__Work instructions__. Where the string "another" appears in a line of the material below, copy that line.

↓↓↓

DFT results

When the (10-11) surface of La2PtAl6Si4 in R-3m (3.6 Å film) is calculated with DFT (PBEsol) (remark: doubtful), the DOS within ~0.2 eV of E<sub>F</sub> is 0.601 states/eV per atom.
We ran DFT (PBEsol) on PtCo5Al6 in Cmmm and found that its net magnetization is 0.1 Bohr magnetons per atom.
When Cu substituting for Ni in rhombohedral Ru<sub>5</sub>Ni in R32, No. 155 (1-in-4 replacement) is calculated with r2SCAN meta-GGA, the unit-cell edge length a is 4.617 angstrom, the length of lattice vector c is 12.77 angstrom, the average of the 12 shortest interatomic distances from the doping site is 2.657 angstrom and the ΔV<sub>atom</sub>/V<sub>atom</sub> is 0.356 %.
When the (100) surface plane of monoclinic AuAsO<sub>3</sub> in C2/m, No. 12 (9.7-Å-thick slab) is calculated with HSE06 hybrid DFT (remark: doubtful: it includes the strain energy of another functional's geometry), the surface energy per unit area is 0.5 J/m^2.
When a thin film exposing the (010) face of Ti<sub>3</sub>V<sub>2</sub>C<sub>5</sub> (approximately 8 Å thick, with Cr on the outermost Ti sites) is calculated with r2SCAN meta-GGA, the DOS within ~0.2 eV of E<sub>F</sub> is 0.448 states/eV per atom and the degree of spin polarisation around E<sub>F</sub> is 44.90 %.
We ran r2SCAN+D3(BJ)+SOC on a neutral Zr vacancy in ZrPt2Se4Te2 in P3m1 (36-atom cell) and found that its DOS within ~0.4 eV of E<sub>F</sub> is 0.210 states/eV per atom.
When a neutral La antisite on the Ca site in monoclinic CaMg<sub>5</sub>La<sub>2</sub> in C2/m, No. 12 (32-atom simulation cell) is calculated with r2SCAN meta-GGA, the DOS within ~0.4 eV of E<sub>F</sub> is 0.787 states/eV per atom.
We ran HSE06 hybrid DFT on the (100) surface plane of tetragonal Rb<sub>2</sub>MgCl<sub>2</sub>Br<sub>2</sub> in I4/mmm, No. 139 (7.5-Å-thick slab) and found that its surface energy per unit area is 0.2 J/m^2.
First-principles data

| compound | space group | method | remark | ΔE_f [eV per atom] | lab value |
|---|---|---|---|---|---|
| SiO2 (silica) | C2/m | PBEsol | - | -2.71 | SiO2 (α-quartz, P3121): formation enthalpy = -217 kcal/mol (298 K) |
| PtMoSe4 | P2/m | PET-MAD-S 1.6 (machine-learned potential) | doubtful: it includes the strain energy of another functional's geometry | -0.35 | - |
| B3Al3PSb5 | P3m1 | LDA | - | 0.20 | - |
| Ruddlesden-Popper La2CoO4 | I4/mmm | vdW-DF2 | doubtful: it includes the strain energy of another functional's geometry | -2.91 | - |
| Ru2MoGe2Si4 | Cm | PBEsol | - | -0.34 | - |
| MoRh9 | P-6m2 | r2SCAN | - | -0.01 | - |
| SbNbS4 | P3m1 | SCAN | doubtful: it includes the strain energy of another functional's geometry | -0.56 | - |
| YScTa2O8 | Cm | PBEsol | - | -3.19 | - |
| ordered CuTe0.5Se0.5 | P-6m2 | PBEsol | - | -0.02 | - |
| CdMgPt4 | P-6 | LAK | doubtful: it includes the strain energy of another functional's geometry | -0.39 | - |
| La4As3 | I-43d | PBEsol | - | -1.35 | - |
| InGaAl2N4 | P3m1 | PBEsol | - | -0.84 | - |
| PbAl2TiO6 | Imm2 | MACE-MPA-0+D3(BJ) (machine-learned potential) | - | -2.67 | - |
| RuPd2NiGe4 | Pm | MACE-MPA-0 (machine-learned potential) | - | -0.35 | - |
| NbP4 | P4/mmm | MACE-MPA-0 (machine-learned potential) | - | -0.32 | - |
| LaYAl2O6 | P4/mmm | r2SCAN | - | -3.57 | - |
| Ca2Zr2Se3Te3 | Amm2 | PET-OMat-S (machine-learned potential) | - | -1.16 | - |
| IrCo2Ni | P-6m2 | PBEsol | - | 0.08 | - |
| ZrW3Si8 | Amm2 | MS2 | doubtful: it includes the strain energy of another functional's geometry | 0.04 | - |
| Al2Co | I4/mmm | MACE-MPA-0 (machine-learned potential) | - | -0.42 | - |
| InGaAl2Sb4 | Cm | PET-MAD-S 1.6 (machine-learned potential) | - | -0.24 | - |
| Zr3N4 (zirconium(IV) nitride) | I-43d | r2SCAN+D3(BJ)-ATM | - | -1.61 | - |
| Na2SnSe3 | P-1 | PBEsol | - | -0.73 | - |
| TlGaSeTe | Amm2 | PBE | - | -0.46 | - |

↑↑↑

__Exercise answer__.
When the (100) surface plane of monoclinic AuAsO<sub>3</sub> in C2/m, No. 12 (9.7-Å-thick slab) is calculated with HSE06 hybrid DFT (remark: doubtful: it includes the strain energy of another functional's geometry), the surface energy per unit area is 0.5 J/m^2.
| PtMoSe4 | P2/m | PET-MAD-S 1.6 (machine-learned potential) | doubtful: it includes the strain energy of another functional's geometry | -0.35 | - |
| Ruddlesden-Popper La2CoO4 | I4/mmm | vdW-DF2 | doubtful: it includes the strain energy of another functional's geometry | -2.91 | - |
| SbNbS4 | P3m1 | SCAN | doubtful: it includes the strain energy of another functional's geometry | -0.56 | - |
| CdMgPt4 | P-6 | LAK | doubtful: it includes the strain energy of another functional's geometry | -0.39 | - |
| ZrW3Si8 | Amm2 | MS2 | doubtful: it includes the strain energy of another functional's geometry | 0.04 | - |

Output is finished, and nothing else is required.